# [TASK DESCRIPTION]
Using the records below, locate all lines containing "orbit" and return them.

------------------------------------

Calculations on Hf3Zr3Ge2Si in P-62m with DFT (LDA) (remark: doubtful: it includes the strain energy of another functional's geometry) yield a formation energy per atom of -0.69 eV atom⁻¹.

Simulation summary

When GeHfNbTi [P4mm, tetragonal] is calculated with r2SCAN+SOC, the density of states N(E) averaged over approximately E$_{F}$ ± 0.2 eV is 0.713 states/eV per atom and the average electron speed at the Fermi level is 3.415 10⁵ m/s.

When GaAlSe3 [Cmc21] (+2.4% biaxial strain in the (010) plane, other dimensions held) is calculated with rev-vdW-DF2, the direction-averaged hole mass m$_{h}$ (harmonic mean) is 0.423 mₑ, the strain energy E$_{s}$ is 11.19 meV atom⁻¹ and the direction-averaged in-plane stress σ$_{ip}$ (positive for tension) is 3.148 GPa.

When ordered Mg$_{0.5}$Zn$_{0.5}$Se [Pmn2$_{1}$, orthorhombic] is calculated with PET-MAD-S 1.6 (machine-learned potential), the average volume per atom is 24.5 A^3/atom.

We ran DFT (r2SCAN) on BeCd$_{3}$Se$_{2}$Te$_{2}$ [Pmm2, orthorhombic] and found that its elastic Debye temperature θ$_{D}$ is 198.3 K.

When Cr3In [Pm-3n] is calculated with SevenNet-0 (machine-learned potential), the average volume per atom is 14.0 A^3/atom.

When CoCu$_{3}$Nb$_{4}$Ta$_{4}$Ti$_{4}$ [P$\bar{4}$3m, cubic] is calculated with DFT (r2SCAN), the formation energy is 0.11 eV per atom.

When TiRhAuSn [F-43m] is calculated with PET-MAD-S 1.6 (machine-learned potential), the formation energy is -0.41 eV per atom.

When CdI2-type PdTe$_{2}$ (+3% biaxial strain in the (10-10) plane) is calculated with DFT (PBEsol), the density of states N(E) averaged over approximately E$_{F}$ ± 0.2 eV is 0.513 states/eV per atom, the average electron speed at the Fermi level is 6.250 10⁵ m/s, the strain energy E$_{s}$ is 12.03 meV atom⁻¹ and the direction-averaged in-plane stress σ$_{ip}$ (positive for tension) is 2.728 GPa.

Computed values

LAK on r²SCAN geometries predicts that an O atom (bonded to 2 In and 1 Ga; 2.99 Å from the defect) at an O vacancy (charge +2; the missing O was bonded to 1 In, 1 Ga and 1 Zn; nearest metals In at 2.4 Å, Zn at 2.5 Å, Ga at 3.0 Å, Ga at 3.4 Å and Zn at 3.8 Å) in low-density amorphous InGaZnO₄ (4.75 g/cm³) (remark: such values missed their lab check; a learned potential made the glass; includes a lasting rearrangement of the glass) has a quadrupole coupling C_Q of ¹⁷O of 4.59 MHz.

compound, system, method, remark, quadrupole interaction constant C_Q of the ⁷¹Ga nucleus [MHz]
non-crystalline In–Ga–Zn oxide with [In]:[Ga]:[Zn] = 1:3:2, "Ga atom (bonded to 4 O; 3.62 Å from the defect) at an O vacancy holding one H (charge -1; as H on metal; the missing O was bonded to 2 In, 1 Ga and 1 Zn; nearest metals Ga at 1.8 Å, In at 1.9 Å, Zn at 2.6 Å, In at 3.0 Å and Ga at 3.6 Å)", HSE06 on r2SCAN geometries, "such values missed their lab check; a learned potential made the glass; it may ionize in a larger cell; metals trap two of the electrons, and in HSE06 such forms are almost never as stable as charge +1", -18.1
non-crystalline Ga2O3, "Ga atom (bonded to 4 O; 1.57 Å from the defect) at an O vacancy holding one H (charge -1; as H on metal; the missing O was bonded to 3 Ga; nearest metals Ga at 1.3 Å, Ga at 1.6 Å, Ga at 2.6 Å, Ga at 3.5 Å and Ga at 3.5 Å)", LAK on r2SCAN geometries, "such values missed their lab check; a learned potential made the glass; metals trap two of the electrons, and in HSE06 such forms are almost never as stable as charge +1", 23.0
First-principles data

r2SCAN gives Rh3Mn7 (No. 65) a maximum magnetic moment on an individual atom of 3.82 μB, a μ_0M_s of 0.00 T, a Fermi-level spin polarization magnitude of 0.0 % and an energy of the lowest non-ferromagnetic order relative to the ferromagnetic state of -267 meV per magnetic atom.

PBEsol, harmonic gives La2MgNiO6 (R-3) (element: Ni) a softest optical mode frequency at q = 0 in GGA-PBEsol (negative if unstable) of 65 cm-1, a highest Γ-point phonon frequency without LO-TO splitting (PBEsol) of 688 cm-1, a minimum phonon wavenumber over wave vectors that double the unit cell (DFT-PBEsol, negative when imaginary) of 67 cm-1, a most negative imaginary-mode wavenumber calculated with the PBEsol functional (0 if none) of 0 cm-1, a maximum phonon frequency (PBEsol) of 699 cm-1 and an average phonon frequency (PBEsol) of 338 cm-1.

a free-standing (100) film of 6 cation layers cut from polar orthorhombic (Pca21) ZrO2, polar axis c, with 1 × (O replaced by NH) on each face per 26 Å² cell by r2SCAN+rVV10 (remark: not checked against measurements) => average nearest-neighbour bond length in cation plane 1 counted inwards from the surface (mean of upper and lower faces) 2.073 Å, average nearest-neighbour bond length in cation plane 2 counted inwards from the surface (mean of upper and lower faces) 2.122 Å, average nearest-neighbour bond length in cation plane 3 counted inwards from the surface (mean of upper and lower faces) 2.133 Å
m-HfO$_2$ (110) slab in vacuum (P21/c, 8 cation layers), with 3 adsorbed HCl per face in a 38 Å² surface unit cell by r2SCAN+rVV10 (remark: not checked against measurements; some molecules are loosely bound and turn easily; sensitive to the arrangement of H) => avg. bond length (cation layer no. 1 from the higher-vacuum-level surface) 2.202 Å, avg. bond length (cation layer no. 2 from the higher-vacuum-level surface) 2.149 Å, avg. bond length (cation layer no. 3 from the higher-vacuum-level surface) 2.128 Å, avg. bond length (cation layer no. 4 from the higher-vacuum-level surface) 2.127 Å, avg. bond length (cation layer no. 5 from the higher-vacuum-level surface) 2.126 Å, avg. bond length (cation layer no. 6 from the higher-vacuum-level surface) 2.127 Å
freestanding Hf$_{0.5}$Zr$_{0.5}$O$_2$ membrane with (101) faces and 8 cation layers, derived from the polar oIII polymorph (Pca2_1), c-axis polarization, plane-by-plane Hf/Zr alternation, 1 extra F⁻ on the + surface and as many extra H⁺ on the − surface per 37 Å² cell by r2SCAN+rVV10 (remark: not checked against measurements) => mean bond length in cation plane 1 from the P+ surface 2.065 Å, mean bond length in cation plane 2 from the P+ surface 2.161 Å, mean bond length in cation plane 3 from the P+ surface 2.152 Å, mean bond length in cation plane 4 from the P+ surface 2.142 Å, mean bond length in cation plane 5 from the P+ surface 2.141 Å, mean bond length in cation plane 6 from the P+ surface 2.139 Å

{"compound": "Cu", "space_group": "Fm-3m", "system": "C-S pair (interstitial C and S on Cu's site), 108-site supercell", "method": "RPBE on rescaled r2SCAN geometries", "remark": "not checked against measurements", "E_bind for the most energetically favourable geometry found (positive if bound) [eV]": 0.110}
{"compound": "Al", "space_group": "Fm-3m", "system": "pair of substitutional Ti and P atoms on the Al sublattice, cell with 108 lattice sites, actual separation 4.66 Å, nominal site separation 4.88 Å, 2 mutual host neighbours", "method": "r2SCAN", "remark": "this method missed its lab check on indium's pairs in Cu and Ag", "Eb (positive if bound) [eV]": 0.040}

------------------------------------

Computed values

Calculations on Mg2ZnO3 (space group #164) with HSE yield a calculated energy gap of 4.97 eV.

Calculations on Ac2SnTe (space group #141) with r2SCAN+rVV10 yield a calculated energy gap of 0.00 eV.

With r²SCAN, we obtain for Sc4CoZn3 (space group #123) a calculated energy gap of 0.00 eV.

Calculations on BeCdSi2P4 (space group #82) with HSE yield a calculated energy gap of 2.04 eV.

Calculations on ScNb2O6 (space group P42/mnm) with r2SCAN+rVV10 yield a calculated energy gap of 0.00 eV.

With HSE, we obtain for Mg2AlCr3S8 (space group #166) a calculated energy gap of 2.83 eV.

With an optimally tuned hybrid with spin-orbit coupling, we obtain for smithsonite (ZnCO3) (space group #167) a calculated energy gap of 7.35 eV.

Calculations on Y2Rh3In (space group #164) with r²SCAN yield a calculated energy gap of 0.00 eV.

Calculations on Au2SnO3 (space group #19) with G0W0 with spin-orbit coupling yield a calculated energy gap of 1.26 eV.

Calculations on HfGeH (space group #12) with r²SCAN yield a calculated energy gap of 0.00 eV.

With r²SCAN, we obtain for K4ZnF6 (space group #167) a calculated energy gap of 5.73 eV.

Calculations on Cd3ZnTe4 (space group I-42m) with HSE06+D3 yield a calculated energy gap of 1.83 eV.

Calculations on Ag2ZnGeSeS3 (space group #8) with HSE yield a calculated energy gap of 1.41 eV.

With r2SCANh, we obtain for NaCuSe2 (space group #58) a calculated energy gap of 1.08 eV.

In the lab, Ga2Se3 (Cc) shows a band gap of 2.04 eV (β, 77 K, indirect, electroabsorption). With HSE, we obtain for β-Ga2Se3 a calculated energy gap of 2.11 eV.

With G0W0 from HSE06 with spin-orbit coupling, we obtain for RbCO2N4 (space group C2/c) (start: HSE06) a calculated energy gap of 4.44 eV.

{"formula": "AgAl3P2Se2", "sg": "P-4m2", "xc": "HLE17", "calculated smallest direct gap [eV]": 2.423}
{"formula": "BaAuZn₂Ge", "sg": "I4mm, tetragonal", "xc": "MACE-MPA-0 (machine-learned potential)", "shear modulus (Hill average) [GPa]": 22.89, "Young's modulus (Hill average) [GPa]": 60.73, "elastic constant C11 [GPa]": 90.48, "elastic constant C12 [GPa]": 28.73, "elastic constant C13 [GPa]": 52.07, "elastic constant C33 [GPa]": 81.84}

------------------------------------

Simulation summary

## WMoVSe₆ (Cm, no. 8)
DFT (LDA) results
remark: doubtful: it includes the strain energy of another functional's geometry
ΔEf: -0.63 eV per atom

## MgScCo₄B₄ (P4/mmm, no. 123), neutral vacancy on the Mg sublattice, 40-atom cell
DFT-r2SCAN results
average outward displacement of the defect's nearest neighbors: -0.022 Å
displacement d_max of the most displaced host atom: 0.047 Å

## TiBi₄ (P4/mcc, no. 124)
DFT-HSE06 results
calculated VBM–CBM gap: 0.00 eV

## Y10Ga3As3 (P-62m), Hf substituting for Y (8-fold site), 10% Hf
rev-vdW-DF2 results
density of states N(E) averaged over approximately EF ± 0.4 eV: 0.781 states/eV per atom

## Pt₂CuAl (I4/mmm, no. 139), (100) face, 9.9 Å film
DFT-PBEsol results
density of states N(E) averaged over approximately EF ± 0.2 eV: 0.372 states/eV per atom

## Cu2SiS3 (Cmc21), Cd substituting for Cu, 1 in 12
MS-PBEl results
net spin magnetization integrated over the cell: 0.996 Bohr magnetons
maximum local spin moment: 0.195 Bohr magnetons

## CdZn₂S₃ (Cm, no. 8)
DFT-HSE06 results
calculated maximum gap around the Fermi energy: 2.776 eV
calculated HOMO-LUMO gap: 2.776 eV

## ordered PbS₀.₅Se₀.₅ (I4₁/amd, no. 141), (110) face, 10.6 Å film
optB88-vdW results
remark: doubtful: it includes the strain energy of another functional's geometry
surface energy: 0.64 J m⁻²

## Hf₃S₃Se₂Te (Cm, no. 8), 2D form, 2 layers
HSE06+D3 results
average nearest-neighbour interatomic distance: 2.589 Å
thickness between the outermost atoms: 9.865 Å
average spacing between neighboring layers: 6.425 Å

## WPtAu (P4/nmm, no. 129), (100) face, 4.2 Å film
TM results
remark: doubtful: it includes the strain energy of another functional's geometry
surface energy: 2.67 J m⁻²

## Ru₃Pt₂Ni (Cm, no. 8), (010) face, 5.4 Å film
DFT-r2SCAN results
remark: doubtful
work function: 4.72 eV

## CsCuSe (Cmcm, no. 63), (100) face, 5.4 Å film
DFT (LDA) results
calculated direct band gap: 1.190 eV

------------------------------------

# [SOLUTION TO THIS PROBLEM]
With an optimally tuned hybrid with spin-orbit coupling, we obtain for smithsonite (ZnCO3) (space group #167) a calculated energy gap of 7.35 eV.
Calculations on Au2SnO3 (space group #19) with G0W0 with spin-orbit coupling yield a calculated energy gap of 1.26 eV.
With G0W0 from HSE06 with spin-orbit coupling, we obtain for RbCO2N4 (space group C2/c) (start: HSE06) a calculated energy gap of 4.44 eV.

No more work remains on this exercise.